● **Aim of the exercise**
Across these entries, work out how many lines carry the string "surface", and give only that number.

● **Input data**

DFT results

Formula	System	Theory	Remark	Result
gas-phase fragmentation of SnHI⁺ to I⁺ and neutral SnH	-	ωB97M-V//ωB97X-D3(BJ)	not checked against measurements	0 K dissociation energy 4.21 eV
tetragonal (P42/nmc) Hf0.5Zr0.5O2 with Ba on 6.25% of the cation sites and compensating vacancies on 3.12% of the O sites	stress-free, one quasi-random Hf15Zr15Ba2O62 cell	r²SCAN+rVV10	not checked against measurements; the tetragonal cell is distorted, and is tetragonal only on average	mean optical dielectric constant 4.83
clean Cu(111)	reaction HfCp(NMe2)3 → C11H22HfN3* + H* (by C-H scission; HfCp(NMe2)3 = (cyclopentadienyl)tris(dimethylamido)hafnium) at a full inhibitor layer of benzotriazole (bound by benzotriazole → C6H4N3* + ½ H2; 4.7 per nm²), less one molecule per cell,, 1.48 nm² cell, gas at 10 Pa	transition-state theory on rev-vdW-DF2//r²SCAN+rVV10	not checked against measurements; a product has no bond to the surface, and might desorb; the inhibitors move aside, over an unknown barrier; with estimated vibrations	log10 of the site-normalised net rate (s⁻¹) at 150 °C, parallel reactions not considered -22.1; log10 of the site-normalised net rate (s⁻¹) at 250 °C, parallel reactions not considered -18.4; log10 of the site-normalised net rate (s⁻¹) at 350 °C, parallel reactions not considered -15.8
amorphous InZnO_x (In/Zn = 2/1)	O atom (neighbours Zn at 1.96 Å (which has 4 O), In at 2.08 Å (5 O), In at 2.11 Å (5 O); 2.92 Å from the defect) at an O vacancy (charge +1; the missing O was bonded to 3 In; nearest metals In at 1.5 Å, In at 1.9 Å, In at 3.4 Å, Zn at 3.5 Å and In at 3.5 Å)	r2SCAN	not checked against measurements; a learned potential made the glass; it may ionize in a larger cell; this form is never the stable one in HSE06	¹⁷O isotropic hfcc -21.4 MHz; principal ¹⁷O HFCC (smallest in magnitude) -14.9 MHz; intermediate-magnitude principal value of the ¹⁷O hyperfine tensor -15.2 MHz; largest-magnitude principal value of the ¹⁷O hyperfine tensor -34.0 MHz
clean Mo(110)	reaction Mo(cht)(CO)3 → Mo(cht)(CO)3* (between the inhibitors; Mo(cht)(CO)3 = tricarbonyl(cycloheptatriene)molybdenum) at a full inhibitor layer of trimethoxy(propyl)silane (bound by Si(nPr)(OMe)3 → SiC5H13O2* + CH2O* + ½ H2; 2.0 per nm²), 1.54 nm² cell	r²SCAN+rVV10	not checked against measurements; the inhibitors move aside, over an unknown barrier; the top may be a constrained point on the way into the layer	energy of the transition state with respect to the separated reactants 0.08 eV; activation energy Ea referenced to the adsorbed state 0.86 eV
gaseous Sc(SH)2⁻	singlet, anion of: bis(sulfanyl)scandium	ωB97X-D3(BJ)	-	Sc–S distance (center to ligand) 2.410 angstrom; S–Sc–S angle 162 deg
reduced-density amorphous InGaZnO4 (ρ = 4.75 g cm⁻³)	In atom (bonded to 4 O; 2.54 Å from the defect) at interstitial H (charge +1; as a hydroxyl; nearest metals In at 2.5 Å, In at 2.5 Å, Zn at 2.6 Å, In at 2.7 Å and In at 2.7 Å)	r2SCAN	such values missed their lab check, which had only other elements; a learned potential made the glass	¹¹⁵In quadrupole coupling C_Q (eQV_zz/h) -267 MHz; electric field gradient asymmetry parameter 0.50
amorphous In-Ga-Zn-O (In:Ga:Zn = 3:1:2)	O atom (bonded to 1 In and 3 Zn at 1.91 to 2.22 Å), defect-free, quenched sample 6	r2SCAN	such values missed their lab check; a learned potential made the glass	C_Q(¹⁷O) 4.33 MHz; electric field gradient asymmetry parameter 0.81
gas-phase reaction Al(CH3)ClI → Al(CH3)Cl + I	-	RPBE//PBE0-D3(BJ)	not checked against measurements	reaction enthalpy ΔrH at T = 298 K 305.9 kJ mol⁻¹
neutral Cr atom interacting with a neutral Se atom in vacuum	lowest electronic state found, head-on collision, by centre-of-mass energy	scalar-relativistic r²SCAN	not checked against measurements	r_min at 1000 eV 0.547 angstrom; r_min at 3000 eV 0.3842 angstrom
neutral Rh atom interacting with a neutral Hf atom in vacuum	lowest electronic state found, classical scattering by the repulsive part of the potential, by centre-of-mass energy	scalar-relativistic ωB97M-V	not checked against measurements	σMT(E = 100 eV) 4.67 Å²; σMT(E = 300 eV) 3.18 Å²; σMT(E = 1000 eV) 1.91 Å²; σMT(E = 3000 eV) 1.08 Å²
amorphous SiO2 film surface with an areal OH density of 4.1/nm²	MoCl5 adsorbed on a full inhibitor layer of pivalic acid (bound by tBuCOOH + OH* → C5H9O2* + H2O; 2.8 per nm²), less one molecule per cell,, 1.45 nm² cell, gas at 10 Pa	transition-state theory on HSE06-D3(BJ)//r²SCAN+rVV10	not checked against measurements; one patch of a glass that a learned potential made; the slab has a lower form; with estimated vibrations	log10 θeq of the intact molecule at 400 °C, neglecting reactions -5.2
GePd4Sn (Pnma, no. 62)
functional: r²SCAN
Pd 4d partial density of states at the Fermi level per eV per Pd atom: 0.11
Sn 5s partial density of states at the Fermi level per eV per Sn atom: 0.055
Sn 5p partial density of states at the Fermi level per eV per Sn atom: 0.26
Ge 4s partial density of states at the Fermi level per eV per Ge atom: 0.044
Ge 4p partial density of states at the Fermi level per eV per Ge atom: 0.24

Co3CuLa6 (P2_1/m, no. 11)
functional: r²SCAN
La 5d partial density of states at the Fermi level per eV per La atom: 0.65
La 4f partial density of states at the Fermi level per eV per La atom: 0.061
Co 3d partial density of states at the Fermi level per eV per Co atom: 0.22
Cu 3d partial density of states at the Fermi level per eV per Cu atom: 0.043

Al2GaMg2 (Cmmm, no. 65)
functional: r²SCAN
Ga 4s partial density of states at the Fermi level per eV per Ga atom: 0.074
Ga 4p partial density of states at the Fermi level per eV per Ga atom: 0.40
Al 3p partial density of states at the Fermi level per eV per Al atom: 0.37

Cu2O9RuSr3 (P-3m1, no. 164)
functional: r2SCAN+U
Sr 4d partial density of states at the Fermi level per eV per Sr atom: 0.057
Cu 3d partial density of states at the Fermi level per eV per Cu atom: 0.11
Ru 4d partial density of states at the Fermi level per eV per Ru atom: 2.11
O 2p partial density of states at the Fermi level per eV per O atom: 0.38

Fe2NiO9Sr3 (P-3m1, no. 164)
functional: r2SCAN+U
Sr 4d partial density of states at the Fermi level per eV per Sr atom: 0.013
Ni 3d partial density of states at the Fermi level per eV per Ni atom: 0.065
Fe 3d partial density of states at the Fermi level per eV per Fe atom: 0.064
O 2p partial density of states at the Fermi level per eV per O atom: 0.34

Bi4InSe7 (P-3m1, no. 164)
functional: r2SCAN+rVV10
Bi 6s partial density of states at the Fermi level per eV per Bi atom: 0.038
Bi 6p partial density of states at the Fermi level per eV per Bi atom: 0.35
In 5s partial density of states at the Fermi level per eV per In atom: 2.21
In 5p partial density of states at the Fermi level per eV per In atom: 0.011
Se 4p partial density of states at the Fermi level per eV per Se atom: 0.48

B2CrRu5Ta2 (P4/mbm, no. 127)
functional: r²SCAN
Ta 5d partial density of states at the Fermi level per eV per Ta atom: 0.32
Cr 3d partial density of states at the Fermi level per eV per Cr atom: 1.10
Ru 4d partial density of states at the Fermi level per eV per Ru atom: 0.29
B 2p partial density of states at the Fermi level per eV per B atom: 0.066

CaZrSb2 (R3m)
functional: r2SCAN+rVV10
Ca 3d partial density of states at the Fermi level per eV per Ca atom: 0.15
Zr 4d partial density of states at the Fermi level per eV per Zr atom: 0.49
Sb 5s partial density of states at the Fermi level per eV per Sb atom: 0.003
Sb 5p partial density of states at the Fermi level per eV per Sb atom: 0.17

Sr4Al5Si6 (Cmc21)
functional: r²SCAN
Sr 4d partial density of states at the Fermi level per eV per Sr atom: 0.25
Al 3p partial density of states at the Fermi level per eV per Al atom: 0.17
Si 3p partial density of states at the Fermi level per eV per Si atom: 0.19

Ce2Co15Ga2 (R-3m)
functional: r²SCAN
Ce 5d partial density of states at the Fermi level per eV per Ce atom: 0.33
Ce 4f partial density of states at the Fermi level per eV per Ce atom: 1.28
Co 3d partial density of states at the Fermi level per eV per Co atom: 0.56
Ga 4s partial density of states at the Fermi level per eV per Ga atom: 0.035
Ga 4p partial density of states at the Fermi level per eV per Ga atom: 0.25

MgNiSr (Immm, no. 71)
functional: r²SCAN
Sr 4d partial density of states at the Fermi level per eV per Sr atom: 0.44
Ni 3d partial density of states at the Fermi level per eV per Ni atom: 0.29

Zr4Fe4Ge7 (I4/mmm)
functional: r²SCAN
Zr 4d partial density of states at the Fermi level per eV per Zr atom: 0.63
Fe 3d partial density of states at the Fermi level per eV per Fe atom: 0.73
Ge 4s partial density of states at the Fermi level per eV per Ge atom: 0.014
Ge 4p partial density of states at the Fermi level per eV per Ge atom: 0.12

Ca2RhZn3 (P6_3/mmc, no. 194)
functional: r²SCAN
Ca 3d partial density of states at the Fermi level per eV per Ca atom: 0.54
Rh 4d partial density of states at the Fermi level per eV per Rh atom: 0.59
Zn 3d partial density of states at the Fermi level per eV per Zn atom: 0.011

As2AuPd7 (I4/mmm, no. 139)
functional: r²SCAN
Pd 4d partial density of states at the Fermi level per eV per Pd atom: 0.39
Au 5d partial density of states at the Fermi level per eV per Au atom: 0.22
As 4s partial density of states at the Fermi level per eV per As atom: 0.068
As 4p partial density of states at the Fermi level per eV per As atom: 0.59

Cu2GaMgS4 (I-42m, no. 121)
functional: r²SCAN
Cu 3d partial density of states at the Fermi level per eV per Cu atom: 1.12
Ga 4s partial density of states at the Fermi level per eV per Ga atom: 0.004
Ga 4p partial density of states at the Fermi level per eV per Ga atom: 0.034
S 3p partial density of states at the Fermi level per eV per S atom: 0.63

Ga2MnPt2 (Pmmn, no. 59)
functional: r²SCAN
Mn 3d partial density of states at the Fermi level per eV per Mn atom: 0.27
Pt 5d partial density of states at the Fermi level per eV per Pt atom: 0.22
Ga 4s partial density of states at the Fermi level per eV per Ga atom: 0.066
Ga 4p partial density of states at the Fermi level per eV per Ga atom: 0.32

TaCo4Au (F-43m)
functional: r²SCAN
Ta 5d partial density of states at the Fermi level per eV per Ta atom: 0.34
Co 3d partial density of states at the Fermi level per eV per Co atom: 1.24
Au 5d partial density of states at the Fermi level per eV per Au atom: 0.12

PSb2Y5 (Pnma, no. 62)
functional: r2SCAN+rVV10
Y 4d partial density of states at the Fermi level per eV per Y atom: 0.72
Sb 5s partial density of states at the Fermi level per eV per Sb atom: 0.005
Sb 5p partial density of states at the Fermi level per eV per Sb atom: 0.058
P 3p partial density of states at the Fermi level per eV per P atom: 0.068

AlCu4Pt5 (P4/mmm, no. 123)
functional: r²SCAN
Pt 5d partial density of states at the Fermi level per eV per Pt atom: 0.53
Cu 3d partial density of states at the Fermi level per eV per Cu atom: 0.30
Al 3p partial density of states at the Fermi level per eV per Al atom: 0.19

BeCrRbTe3 (Cmcm, no. 63)
functional: r2SCAN+rVV10
Cr 3d partial density of states at the Fermi level per eV per Cr atom: 0.26
Te 5s partial density of states at the Fermi level per eV per Te atom: 0.004
Te 5p partial density of states at the Fermi level per eV per Te atom: 0.17

CeGa3Pd (Cmcm, no. 63)
functional: r²SCAN
Ce 5d partial density of states at the Fermi level per eV per Ce atom: 0.58
Ce 4f partial density of states at the Fermi level per eV per Ce atom: 0.58
Pd 4d partial density of states at the Fermi level per eV per Pd atom: 0.21
Ga 4s partial density of states at the Fermi level per eV per Ga atom: 0.037
Ga 4p partial density of states at the Fermi level per eV per Ga atom: 0.22

Cu3S3Tl (Pm-3n, no. 223)
functional: r²SCAN
Tl 6s partial density of states at the Fermi level per eV per Tl atom: 0.020
Tl 6p partial density of states at the Fermi level per eV per Tl atom: 0.028
Cu 3d partial density of states at the Fermi level per eV per Cu atom: 0.62
S 3p partial density of states at the Fermi level per eV per S atom: 0.78

Mn2Ta3Ti (P4/mmm, no. 123)
functional: r²SCAN
Ti 3d partial density of states at the Fermi level per eV per Ti atom: 0.84
Ta 5d partial density of states at the Fermi level per eV per Ta atom: 0.43
Mn 3d partial density of states at the Fermi level per eV per Mn atom: 0.32

CaGaRu (P4/nmm, no. 129)
functional: r²SCAN
Ca 3d partial density of states at the Fermi level per eV per Ca atom: 0.28
Ru 4d partial density of states at the Fermi level per eV per Ru atom: 0.74
Ga 4s partial density of states at the Fermi level per eV per Ga atom: 0.046
Ga 4p partial density of states at the Fermi level per eV per Ga atom: 0.42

First-principles data

## MgNiO2 in P4/nmm
Boltzmann equation in r²SCAN+U results
remark: without scattering by spins
ratio of the best direction's lattice thermal conductivity to the worst's at 300 K by the Boltzmann equation in r2SCAN+U: 1.55
lattice thermal conductivity in its worst direction at 300 K by the Boltzmann equation in r2SCAN+U: 22.82 W/(m K)
mean lattice thermal conductivity in r2SCAN+U at 300 K: 31.2 W/(m K)

## MoBO3 in P6322
Boltzmann equation in r²SCAN+U results
remark: without scattering by spins
ratio of the best direction's lattice thermal conductivity to the worst's at 300 K by the Boltzmann equation in r2SCAN+U: 1.11
lattice thermal conductivity in r2SCAN+U at 300 K in the worst direction: 26.9 W/(m K)
mean lattice thermal conductivity at 300 K by the Boltzmann equation in r2SCAN+U: 27.89 W/(m K)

● **Answer box**
2